## EXERCISE BRIEF
After locating the line that contains "Task: estimate the ML-r2SCAN result for W2B", restate it and each later line word for word through the end of the records.

## PROVIDED RECORDS
ML estimates for real and hypothetical materials (not calculations)

Task: estimate the ML-r2SCAN result for Zr3Cu4Si2 on diamond(001).
Answer: specific interface energy γi 3.35 J m⁻²

Task: estimate the ML-r2SCAN result for NbAl3/O-terminated diamond(001).
Answer: specific interface energy γi -3.72 J m⁻²

Q: What does ML-r2SCAN give for LaTe/BeTe(001)?
A: The specific interface energy γi is -0.20 J m⁻².

Task: estimate the ML-r2SCAN result for V2C on N-terminated diamond(110).
Answer: specific interface energy γi 5.07 J m⁻²

Task: estimate the ML-r2SCAN result for V3Rh/Si(111).
Answer: specific interface energy γi 0.04 J m⁻²

Q: What does ML-r2SCAN give for CuAl/c-BN(001)?
A: The specific interface energy γi is 3.20 J m⁻².

Q: What does ML-r2SCAN give for Cr on ZnSe(001)?
A: The specific interface energy γi is 1.85 J m⁻².

Q: What does ML-r2SCAN give for GdB2/ZnTe(001)?
A: The specific interface energy γi is 0.11 J m⁻².

Task: estimate the ML-r2SCAN result for Sn4As3/BeTe(110).
Answer: specific interface energy γi 0.55 J m⁻²

Q: What does ML-r2SCAN give for NbCrN/In2AsP(001)?
A: The specific interface energy γi is 0.30 J m⁻².

Q: What does ML-r2SCAN give for Y3Si5 on AlGaAs2(001)?
A: The specific interface energy γi is -0.05 J m⁻².

Q: What does ML-r2SCAN give for TaTe2 on InGaP2(001)?
A: The specific interface energy γi is 0.65 J m⁻².

Q: What does ML-r2SCAN give for YIn/H-terminated diamond(001)?
A: The specific interface energy γi is 1.15 J m⁻².

Task: estimate the ML-r2SCAN result for ErH2 on AlN(10-10).
Answer: specific interface energy γi 1.78 J m⁻²

Task: estimate the ML-r2SCAN result for TaCr2 on Si(001), with segregated Mo.
Answer: specific interface energy γi 0.82 J m⁻²

Task: estimate the ML-r2SCAN result for Ni3Sn4/CdTe(001).
Answer: specific interface energy γi 0.78 J m⁻²

Task: estimate the ML-r2SCAN result for W2B on CdS(0001).
Answer: specific interface energy γi 1.65 J m⁻²

Task: estimate the ML-r2SCAN result for Be/F-terminated diamond(001).
Answer: specific interface energy γi -2.48 J m⁻²

Q: What does ML-r2SCAN give for ReB2 on InAs(110)?
A: The specific interface energy γi is 2.53 J m⁻².

Q: What does ML-r2SCAN give for Gd on O-terminated diamond(111)?
A: The specific interface energy γi is -6.64 J m⁻².

Task: estimate the ML-r2SCAN result for Mo2B/GaAs(110).
Answer: specific interface energy γi 1.65 J m⁻²

Task: estimate the ML-r2SCAN result for TaS2/AlP(001).
Answer: specific interface energy γi 0.53 J m⁻²

Task: estimate the ML-r2SCAN result for Y5Ge3 on AlP(001).
Answer: specific interface energy γi -0.15 J m⁻²

Q: What does ML-r2SCAN give for V2C on AlN(000-1)?
A: The specific interface energy γi is 2.97 J m⁻².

## EXERCISE RESPONSE
Task: estimate the ML-r2SCAN result for W2B on CdS(0001).
Answer: specific interface energy γi 1.65 J m⁻²

Task: estimate the ML-r2SCAN result for Be/F-terminated diamond(001).
Answer: specific interface energy γi -2.48 J m⁻²

Q: What does ML-r2SCAN give for ReB2 on InAs(110)?
A: The specific interface energy γi is 2.53 J m⁻².

Q: What does ML-r2SCAN give for Gd on O-terminated diamond(111)?
A: The specific interface energy γi is -6.64 J m⁻².

Task: estimate the ML-r2SCAN result for Mo2B/GaAs(110).
Answer: specific interface energy γi 1.65 J m⁻²

Task: estimate the ML-r2SCAN result for TaS2/AlP(001).
Answer: specific interface energy γi 0.53 J m⁻²

Task: estimate the ML-r2SCAN result for Y5Ge3 on AlP(001).
Answer: specific interface energy γi -0.15 J m⁻²

Q: What does ML-r2SCAN give for V2C on AlN(000-1)?
A: The specific interface energy γi is 2.97 J m⁻².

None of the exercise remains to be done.